* _TASK INSTRUCTIONS_:
Repeat, without any change, the entries presented below.

··········

DFT results

the reaction Ti(CH3CH(CH3)O)N* + H* → TiN* + CH3CH(CH3)OH* on N/Ti-terminated TiN(100) was studied in rev-vdW-DF2 (remark: this method puts whole depositions too far uphill), where its reaction energy with each species adsorbed separately equals 1.39 eV.

Within B2GP-PLYP-D3(BJ)//ωB97X-D3(BJ), the gas-phase ion-pair formation e⁻ + TaMeCl → TaCl⁺ + CH3⁻ + e⁻ (remark: not checked against measurements; a ground state's spin is unsure) is found to have a 0 K thermochemical limit for the reaction of 10.48 eV.

An O atom (bonded to 2 In and 1 Ga at 1.89 to 2.20 Å) in indium gallium oxide (amorphous, 1 In per 2 Ga) (quenched sample no. 1, free of defects) was studied in LAK on r2SCAN geometries (remark: such values missed their lab check; a learned potential made the glass), where its ¹⁷O quadrupole coupling constant (C_Q) equals 4.94 MHz.

Within r²SCAN, interstitial As in diamond cubic Si (Fd-3m) (net spin 0 μB at charge +1 and 1 μB at charge 0) (remark: one vibration describes it poorly; such values missed their lab check) is found to have a Huang–Rhys factor in charge state +1, starting from the geometry of charge state 0 of 19, an effective vibrational energy ħΩ of the charge +1 state along the +1/0 configuration coordinate of 13 meV, a Huang–Rhys factor in charge state 0, starting from the geometry of charge state +1 of 22, an effective vibrational energy ħΩ of the charge 0 state along the +1/0 configuration coordinate of 13 meV and a PL FWHM (0 K, electron capture, initial charge +1) of 0.07 eV.

the elementary step CH₂OH* + * → HCHO* + H* on C54-TiSi₂(111) with Si termination was studied in rev-vdW-DF2, where its transition-state O–H bond length for the bond being broken equals 1.26 angstrom, its ν‡ (magnitude of the imaginary frequency, fixed slab) equals 1183 cm-1, its q_ads(TS), net Bader charge equals -1.13 e and its zero-point vibrational energy correction to the forward reaction barrier equals -0.17 eV.

An In atom (bonded to 5 O; to 6 O without the defect; 3.46 Å from the defect) at interstitial H (charge -1; as H on metal; nearest metals Zn at 1.7 Å, Zn at 1.7 Å, Ga at 2.2 Å, In at 2.8 Å and In at 3.0 Å) in amorphous InGaZnO4 was studied in r²SCAN (remark: such values missed their lab check, which had only other elements; a learned potential made the glass; usually not the lowest form at this charge), where its ¹¹⁵In NQCC (C_Q) equals 255 MHz and its ηQ equals 0.39.

Within PBEsol (partly with r2SCAN force constants) + T-matrix and Boltzmann transport, the point defect Znᵢ in cubic BN (1×10²⁰ cm⁻³ of defects in the +2 charge state, neglecting phonon-carrier scattering) (remark: the same calculation in r2SCAN missed its lab check on dopants that give free carriers; the defect's scattering is probably a little low; from a small supercell, whose images affect the defect strongly) is found to have an average rate of phonon scattering by defects at 3 THz of 1.6 ns⁻¹, an average rate of phonon scattering by defects at 4 THz of 15 ns⁻¹, an average rate of phonon scattering by defects at 6 THz of 180 ns⁻¹, an average rate of phonon scattering by defects at 8 THz of 180 ns⁻¹, an average rate of phonon scattering by defects at 12 THz of 110 ns⁻¹ and an average rate of phonon scattering by defects at 16 THz of 190 ns⁻¹.

Within transition-state theory on r2SCAN+rVV10, the reaction C6H6N* + H2O → aniline + OH* at a full inhibitor layer of aniline (bound by aniline + OH* → C6H6N* + H2O; 3.6 per nm²) on wurtzite CoO(0001) with 5.7 bridging OH per nm² (a model of cobalt's native oxide) (1.40 nm² cell, gas at 10 Pa) (remark: this method missed its lab check on layers' densities and losses; includes a rearrangement of the surface) is found to have an Arrhenius activation energy at 250 °C, relative to the adsorbed state of 0.23 eV, a log10 of the pre-exponential factor for the reaction from the adsorbed state in s⁻¹ at 250 °C of 13.1 and a lg(k/s⁻¹) for the reaction starting from the adsorbed state, 250 °C of 10.8.

Within r²SCAN, an interstitially incorporated O₂ molecule in amorphous indium-zinc oxide (In:Zn molar ratio of 1:3) (at a site next to a void, relaxing in charge state 0 to triplet O₂ with one O not bonded to any metal and the other bonded to Zn at 2.30 Å, Fermi level at the CBM, relative to O₂ gas) (remark: a learned potential made the glass; not checked against measurements, and a related check on crystals missed; without dispersion; one site in one model) is found to have a defect formation energy, q = 0 of 1.02 eV, a defect formation energy, q = -1 of 0.69 eV and a defect formation energy, q = -2 of 0.55 eV.

SiHCl₃ adsorbed on the bare (110) facet of Mo (adsorbed without dissociation, 0.89/nm²) was studied in rev-vdW-DF2 (remark: the same calculation in r2SCAN+rVV10 missed its lab check; at best metastable, as a reacted form is lower in r2SCAN+rVV10), where its electronic adsorption energy ΔE_ads, exothermic negative equals -0.62 eV.

Within GGA-PBEsol, interstitially dissolved C at the [001] symmetric tilt Σ5 (210) boundary in CsCl-type RuAl (one solute per 1.19 nm² of boundary area) (remark: not checked against measurements) is found to have a Rice-Wang embrittlement energy per solute atom, signed negative for embrittlers and positive for cohesion enhancers, solute not redistributed after cleavage of -0.59 eV.

a vacancy of O at the 180° domain wall on (10-10) in wurtzite ZnO (the zigzag inversion boundary IDB*, charge +2, one defect per 101 Å² of wall, wall moving held flat) was studied in r2SCAN on r2SCAN+rVV10 geometries (remark: not checked against measurements), where its pristine-wall migration barrier for the same area of wall equals 1.477 eV.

··········

* _EXERCISE RESULT_:
DFT results

the reaction Ti(CH3CH(CH3)O)N* + H* → TiN* + CH3CH(CH3)OH* on N/Ti-terminated TiN(100) was studied in rev-vdW-DF2 (remark: this method puts whole depositions too far uphill), where its reaction energy with each species adsorbed separately equals 1.39 eV.

Within B2GP-PLYP-D3(BJ)//ωB97X-D3(BJ), the gas-phase ion-pair formation e⁻ + TaMeCl → TaCl⁺ + CH3⁻ + e⁻ (remark: not checked against measurements; a ground state's spin is unsure) is found to have a 0 K thermochemical limit for the reaction of 10.48 eV.

An O atom (bonded to 2 In and 1 Ga at 1.89 to 2.20 Å) in indium gallium oxide (amorphous, 1 In per 2 Ga) (quenched sample no. 1, free of defects) was studied in LAK on r2SCAN geometries (remark: such values missed their lab check; a learned potential made the glass), where its ¹⁷O quadrupole coupling constant (C_Q) equals 4.94 MHz.

Within r²SCAN, interstitial As in diamond cubic Si (Fd-3m) (net spin 0 μB at charge +1 and 1 μB at charge 0) (remark: one vibration describes it poorly; such values missed their lab check) is found to have a Huang–Rhys factor in charge state +1, starting from the geometry of charge state 0 of 19, an effective vibrational energy ħΩ of the charge +1 state along the +1/0 configuration coordinate of 13 meV, a Huang–Rhys factor in charge state 0, starting from the geometry of charge state +1 of 22, an effective vibrational energy ħΩ of the charge 0 state along the +1/0 configuration coordinate of 13 meV and a PL FWHM (0 K, electron capture, initial charge +1) of 0.07 eV.

the elementary step CH₂OH* + * → HCHO* + H* on C54-TiSi₂(111) with Si termination was studied in rev-vdW-DF2, where its transition-state O–H bond length for the bond being broken equals 1.26 angstrom, its ν‡ (magnitude of the imaginary frequency, fixed slab) equals 1183 cm-1, its q_ads(TS), net Bader charge equals -1.13 e and its zero-point vibrational energy correction to the forward reaction barrier equals -0.17 eV.

An In atom (bonded to 5 O; to 6 O without the defect; 3.46 Å from the defect) at interstitial H (charge -1; as H on metal; nearest metals Zn at 1.7 Å, Zn at 1.7 Å, Ga at 2.2 Å, In at 2.8 Å and In at 3.0 Å) in amorphous InGaZnO4 was studied in r²SCAN (remark: such values missed their lab check, which had only other elements; a learned potential made the glass; usually not the lowest form at this charge), where its ¹¹⁵In NQCC (C_Q) equals 255 MHz and its ηQ equals 0.39.

Within PBEsol (partly with r2SCAN force constants) + T-matrix and Boltzmann transport, the point defect Znᵢ in cubic BN (1×10²⁰ cm⁻³ of defects in the +2 charge state, neglecting phonon-carrier scattering) (remark: the same calculation in r2SCAN missed its lab check on dopants that give free carriers; the defect's scattering is probably a little low; from a small supercell, whose images affect the defect strongly) is found to have an average rate of phonon scattering by defects at 3 THz of 1.6 ns⁻¹, an average rate of phonon scattering by defects at 4 THz of 15 ns⁻¹, an average rate of phonon scattering by defects at 6 THz of 180 ns⁻¹, an average rate of phonon scattering by defects at 8 THz of 180 ns⁻¹, an average rate of phonon scattering by defects at 12 THz of 110 ns⁻¹ and an average rate of phonon scattering by defects at 16 THz of 190 ns⁻¹.

Within transition-state theory on r2SCAN+rVV10, the reaction C6H6N* + H2O → aniline + OH* at a full inhibitor layer of aniline (bound by aniline + OH* → C6H6N* + H2O; 3.6 per nm²) on wurtzite CoO(0001) with 5.7 bridging OH per nm² (a model of cobalt's native oxide) (1.40 nm² cell, gas at 10 Pa) (remark: this method missed its lab check on layers' densities and losses; includes a rearrangement of the surface) is found to have an Arrhenius activation energy at 250 °C, relative to the adsorbed state of 0.23 eV, a log10 of the pre-exponential factor for the reaction from the adsorbed state in s⁻¹ at 250 °C of 13.1 and a lg(k/s⁻¹) for the reaction starting from the adsorbed state, 250 °C of 10.8.

Within r²SCAN, an interstitially incorporated O₂ molecule in amorphous indium-zinc oxide (In:Zn molar ratio of 1:3) (at a site next to a void, relaxing in charge state 0 to triplet O₂ with one O not bonded to any metal and the other bonded to Zn at 2.30 Å, Fermi level at the CBM, relative to O₂ gas) (remark: a learned potential made the glass; not checked against measurements, and a related check on crystals missed; without dispersion; one site in one model) is found to have a defect formation energy, q = 0 of 1.02 eV, a defect formation energy, q = -1 of 0.69 eV and a defect formation energy, q = -2 of 0.55 eV.

SiHCl₃ adsorbed on the bare (110) facet of Mo (adsorbed without dissociation, 0.89/nm²) was studied in rev-vdW-DF2 (remark: the same calculation in r2SCAN+rVV10 missed its lab check; at best metastable, as a reacted form is lower in r2SCAN+rVV10), where its electronic adsorption energy ΔE_ads, exothermic negative equals -0.62 eV.

Within GGA-PBEsol, interstitially dissolved C at the [001] symmetric tilt Σ5 (210) boundary in CsCl-type RuAl (one solute per 1.19 nm² of boundary area) (remark: not checked against measurements) is found to have a Rice-Wang embrittlement energy per solute atom, signed negative for embrittlers and positive for cohesion enhancers, solute not redistributed after cleavage of -0.59 eV.

a vacancy of O at the 180° domain wall on (10-10) in wurtzite ZnO (the zigzag inversion boundary IDB*, charge +2, one defect per 101 Å² of wall, wall moving held flat) was studied in r2SCAN on r2SCAN+rVV10 geometries (remark: not checked against measurements), where its pristine-wall migration barrier for the same area of wall equals 1.477 eV.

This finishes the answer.